■ REQUIREMENT
Go to the line below containing "monoclinic Cu2 La1 O4 (space group C2/c)" and print exactly from there through the line containing "energy separation to", both included. Print nothing else.

--- MATERIAL FOR THIS EXERCISE Enclosed Below ---

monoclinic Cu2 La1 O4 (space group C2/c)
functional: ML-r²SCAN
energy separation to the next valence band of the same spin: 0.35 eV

--- End of Enclosed MATERIAL FOR THIS EXERCISE ---
--- MATERIAL FOR THIS EXERCISE Enclosed Below ---

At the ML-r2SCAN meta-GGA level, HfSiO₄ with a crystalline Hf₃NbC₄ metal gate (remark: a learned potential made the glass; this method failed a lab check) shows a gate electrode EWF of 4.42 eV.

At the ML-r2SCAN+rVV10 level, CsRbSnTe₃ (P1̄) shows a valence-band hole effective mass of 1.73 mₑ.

--- End of Enclosed MATERIAL FOR THIS EXERCISE ---

■ ANSWER TO THE EXERCISE
monoclinic Cu2 La1 O4 (space group C2/c)
functional: ML-r²SCAN
energy separation to the next valence band of the same spin: 0.35 eV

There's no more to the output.